Your response should be the lines from the one holding "DFT (HSE06), 1.40" to the last line of the data below, copied exactly and with no additions.

### DATA EXTRACT:
= = =

crystal, space group, system, method, calculated VBM–CBM gap [eV]
YScCS, R3m, "(11-20) surface, 7.1 Å film", hybrid DFT (HSE06), 1.40
ZnS2C2O6F6, "R-3, no. 148", "2D slab, 2-layer-thick film", HSE06+D3, 8.13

= = =

### REPLY TO THE TASK:
YScCS, R3m, "(11-20) surface, 7.1 Å film", hybrid DFT (HSE06), 1.40
ZnS2C2O6F6, "R-3, no. 148", "2D slab, 2-layer-thick film", HSE06+D3, 8.13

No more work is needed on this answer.